● **Exercise instructions**: Once you have reviewed the listing below, restate it word for word.

● **Data for processing**:
When SnCd3K2P4 (#8) is calculated with GGA-PBEsol (remark: without LO-TO splitting), the highest-frequency Γ mode without LO–TO splitting is 311 cm^-1.
We ran HSE06 hybrid DFT on Pb incorporated on the Mo sublattice (PbMo) (next to 4 Nb and 4 Ta) in Mo4Nb3Ta (#47) (1/16 substitution) (remark: doubtful: it includes the strain energy of another functional's geometry) and found that its substitution energy is 1.3 eV.
When the (001) surface of Li9BiSb2 (Immm) (6.9 Å film) is calculated with HSE06 hybrid DFT, the average distance from each atom to its closest neighbor is 2.718 Å, the film thickness t from the outermost nuclear positions is 4.793 Å and the shortest interatomic distance is 2.675 Å.
We ran GGA-PBEsol on a (010)-oriented surface of BiCuSrSe3 (#11) (film thickness 8.2 Å) and found that its surface energy per unit area is 0.5 J m⁻².
We ran DFT-LDA on a (100)-oriented surface of Pt3Fe2 (#43) (film thickness 6.9 Å) (remark: doubtful: it includes the strain energy of another functional's geometry) and found that its surface energy per unit area is 2.1 J m⁻².
We ran HSE06 hybrid DFT on a slab model of the (001) surface of Cu4MgP2 (≈9-Å-thick layer with the outermost Mg substituted by Cd, indices in the ordered crystal's lattice basis) and found that its calculated energy band gap is 0.0 eV.
In experiments on undoped Ti2Sr3O7 (layered perovskite, I4/mmm), the band gap is 3.2 eV. We ran r2SCAN meta-GGA on Se incorporated on the O sublattice (SeO) (site 1 of 3) in Ruddlesden–Popper Ti2Sr3O7 (#139) (1/28 substitution) and found that its calculated widest gap in the density of states around E_F is 1.727 eV and its calculated E_gap (HOMO-LUMO) is 1.727 eV.
We ran HSE06 hybrid DFT on a neutral Si-site vacancy (VSi) in Al4PtSi (#123) (24-atom supercell) and found that its N(E) within ~0.4 eV of E_F is 0.249 states/eV per atom.
Experiment gives TiO2 (phase not stated) a band gap of 3.2 eV (bulk). When ramsdellite TiO2 (#62) is calculated with DD-RSH-CAM, the calculated widest gap in the density of states around E_F is 5.254 eV and the calculated E_gap (HOMO-LUMO) is 5.254 eV.
When Au incorporated on the Cu sublattice (AuCu) (next to 2 Cu and 10 Pd) in Cu3Pd5 (#65) (1/12 substitution) is calculated with HSE06 hybrid DFT, the N(E) within ~0.4 eV of E_F is 0.509 states/eV per atom.
When Ru substituting for Ti in Pb2TiNbO6 (P4/mmm) (1 in 4) is calculated with rev-vdW-DF2 (remark: doubtful: it includes the strain energy of another functional's geometry), the substitution energy is 5.5 eV.
We ran DFT-LDA on a (001)-oriented surface of Ta2Cr2C3 (#12) (film thickness 9.7 Å) (remark: doubtful: it includes the strain energy of another functional's geometry) and found that its surface energy per unit area is 2.9 J m⁻².
When Pt3W (#59) is calculated with HSE06 hybrid DFT (remark: doubtful: it includes the strain energy of another functional's geometry), the formation energy from the elements is -0.3 eV per atom.
We ran r2SCAN meta-GGA on a (101)-oriented surface of Zn4Pt5Sc (#123) (film thickness 11.4 Å) and found that its N(E) within ~0.2 eV of E_F is 0.286 states/eV per atom.
We ran r2SCAN+D3(BJ) on a neutral Zn vacancy (site 1 of 6) in MgCdZn6O8 (Pm) (32-atom cell) and found that its total magnetization of the cell is 1.995 μ_B and its max. atomic spin moment m_s is 0.400 μ_B.
We ran MACE-MPA-0 (machine-learned potential) on Ga12Mn (#204) and found that its G_VRH is 18.64 GPa, its aggregate Young's modulus Y (VRH) is 49.82 GPa, its C11 is 74.54 GPa, its C12 is 38.79 GPa, its C44 is 19.17 GPa and its ν (Hill average) is 0.336.
When a neutral P-site vacancy (VP) (site 1 of 2) in K2P3 (#70) (K-rich environment, 40 atoms per supercell) is calculated with r2SCAN+D4, the E_form is 0.5 eV.
When a slab model of the (010) surface of Zr2YCa3N6 (approximately 10 Å in thickness, {11-20}-oriented in the parent hexagonal frame, cadmium in place of the outermost calcium) is calculated with GAM, the N(E) within ~0.2 eV of E_F is 0.692 states/eV per atom.
We ran r2SCAN meta-GGA on PtFeSb6 (#12) and found that its unit cell dimension a is 13.05 Å, its unit cell dimension b is 9.227 Å and its length of lattice vector c is 9.242 Å.
When RhRuZrHf (#216) is calculated with HSE06 hybrid DFT (remark: doubtful), the ⟨v_F⟩ is 4.675 10⁵ m/s.
We ran N12 on a neutral Mn-site vacancy (VMn) (4-fold site) in Mn3Y3S8 (#166) (28-atom supercell, referenced to the pure elements) (remark: not the ground state; doubtful: it includes the strain energy of another functional's geometry) and found that its E_form is 1.0 eV.
When the (100) surface of B2NP (Pmn21) (12.9 Å film) is calculated with MS0, the EA is 3.7 eV.
When a (10-10)-oriented surface of ZnNi2PdSc4 (#166) (film thickness 6.5 Å) is calculated with r2SCAN meta-GGA, the N(E) within ~0.2 eV of E_F is 0.768 states/eV per atom.
When a neutral Ir-on-In antisite in Ir3RhIn4 (I4/mmm) (32-atom cell, from the pure elements) is calculated with r2SCAN+SOC (remark: doubtful: it includes the strain energy of another functional's geometry), the E_form is 1.8 eV.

● **Answer section**:
When SnCd3K2P4 (#8) is calculated with GGA-PBEsol (remark: without LO-TO splitting), the highest-frequency Γ mode without LO–TO splitting is 311 cm^-1.
We ran HSE06 hybrid DFT on Pb incorporated on the Mo sublattice (PbMo) (next to 4 Nb and 4 Ta) in Mo4Nb3Ta (#47) (1/16 substitution) (remark: doubtful: it includes the strain energy of another functional's geometry) and found that its substitution energy is 1.3 eV.
When the (001) surface of Li9BiSb2 (Immm) (6.9 Å film) is calculated with HSE06 hybrid DFT, the average distance from each atom to its closest neighbor is 2.718 Å, the film thickness t from the outermost nuclear positions is 4.793 Å and the shortest interatomic distance is 2.675 Å.
We ran GGA-PBEsol on a (010)-oriented surface of BiCuSrSe3 (#11) (film thickness 8.2 Å) and found that its surface energy per unit area is 0.5 J m⁻².
We ran DFT-LDA on a (100)-oriented surface of Pt3Fe2 (#43) (film thickness 6.9 Å) (remark: doubtful: it includes the strain energy of another functional's geometry) and found that its surface energy per unit area is 2.1 J m⁻².
We ran HSE06 hybrid DFT on a slab model of the (001) surface of Cu4MgP2 (≈9-Å-thick layer with the outermost Mg substituted by Cd, indices in the ordered crystal's lattice basis) and found that its calculated energy band gap is 0.0 eV.
In experiments on undoped Ti2Sr3O7 (layered perovskite, I4/mmm), the band gap is 3.2 eV. We ran r2SCAN meta-GGA on Se incorporated on the O sublattice (SeO) (site 1 of 3) in Ruddlesden–Popper Ti2Sr3O7 (#139) (1/28 substitution) and found that its calculated widest gap in the density of states around E_F is 1.727 eV and its calculated E_gap (HOMO-LUMO) is 1.727 eV.
We ran HSE06 hybrid DFT on a neutral Si-site vacancy (VSi) in Al4PtSi (#123) (24-atom supercell) and found that its N(E) within ~0.4 eV of E_F is 0.249 states/eV per atom.
Experiment gives TiO2 (phase not stated) a band gap of 3.2 eV (bulk). When ramsdellite TiO2 (#62) is calculated with DD-RSH-CAM, the calculated widest gap in the density of states around E_F is 5.254 eV and the calculated E_gap (HOMO-LUMO) is 5.254 eV.
When Au incorporated on the Cu sublattice (AuCu) (next to 2 Cu and 10 Pd) in Cu3Pd5 (#65) (1/12 substitution) is calculated with HSE06 hybrid DFT, the N(E) within ~0.4 eV of E_F is 0.509 states/eV per atom.
When Ru substituting for Ti in Pb2TiNbO6 (P4/mmm) (1 in 4) is calculated with rev-vdW-DF2 (remark: doubtful: it includes the strain energy of another functional's geometry), the substitution energy is 5.5 eV.
We ran DFT-LDA on a (001)-oriented surface of Ta2Cr2C3 (#12) (film thickness 9.7 Å) (remark: doubtful: it includes the strain energy of another functional's geometry) and found that its surface energy per unit area is 2.9 J m⁻².
When Pt3W (#59) is calculated with HSE06 hybrid DFT (remark: doubtful: it includes the strain energy of another functional's geometry), the formation energy from the elements is -0.3 eV per atom.
We ran r2SCAN meta-GGA on a (101)-oriented surface of Zn4Pt5Sc (#123) (film thickness 11.4 Å) and found that its N(E) within ~0.2 eV of E_F is 0.286 states/eV per atom.
We ran r2SCAN+D3(BJ) on a neutral Zn vacancy (site 1 of 6) in MgCdZn6O8 (Pm) (32-atom cell) and found that its total magnetization of the cell is 1.995 μ_B and its max. atomic spin moment m_s is 0.400 μ_B.
We ran MACE-MPA-0 (machine-learned potential) on Ga12Mn (#204) and found that its G_VRH is 18.64 GPa, its aggregate Young's modulus Y (VRH) is 49.82 GPa, its C11 is 74.54 GPa, its C12 is 38.79 GPa, its C44 is 19.17 GPa and its ν (Hill average) is 0.336.
When a neutral P-site vacancy (VP) (site 1 of 2) in K2P3 (#70) (K-rich environment, 40 atoms per supercell) is calculated with r2SCAN+D4, the E_form is 0.5 eV.
When a slab model of the (010) surface of Zr2YCa3N6 (approximately 10 Å in thickness, {11-20}-oriented in the parent hexagonal frame, cadmium in place of the outermost calcium) is calculated with GAM, the N(E) within ~0.2 eV of E_F is 0.692 states/eV per atom.
We ran r2SCAN meta-GGA on PtFeSb6 (#12) and found that its unit cell dimension a is 13.05 Å, its unit cell dimension b is 9.227 Å and its length of lattice vector c is 9.242 Å.
When RhRuZrHf (#216) is calculated with HSE06 hybrid DFT (remark: doubtful), the ⟨v_F⟩ is 4.675 10⁵ m/s.
We ran N12 on a neutral Mn-site vacancy (VMn) (4-fold site) in Mn3Y3S8 (#166) (28-atom supercell, referenced to the pure elements) (remark: not the ground state; doubtful: it includes the strain energy of another functional's geometry) and found that its E_form is 1.0 eV.
When the (100) surface of B2NP (Pmn21) (12.9 Å film) is calculated with MS0, the EA is 3.7 eV.
When a (10-10)-oriented surface of ZnNi2PdSc4 (#166) (film thickness 6.5 Å) is calculated with r2SCAN meta-GGA, the N(E) within ~0.2 eV of E_F is 0.768 states/eV per atom.
When a neutral Ir-on-In antisite in Ir3RhIn4 (I4/mmm) (32-atom cell, from the pure elements) is calculated with r2SCAN+SOC (remark: doubtful: it includes the strain energy of another functional's geometry), the E_form is 1.8 eV.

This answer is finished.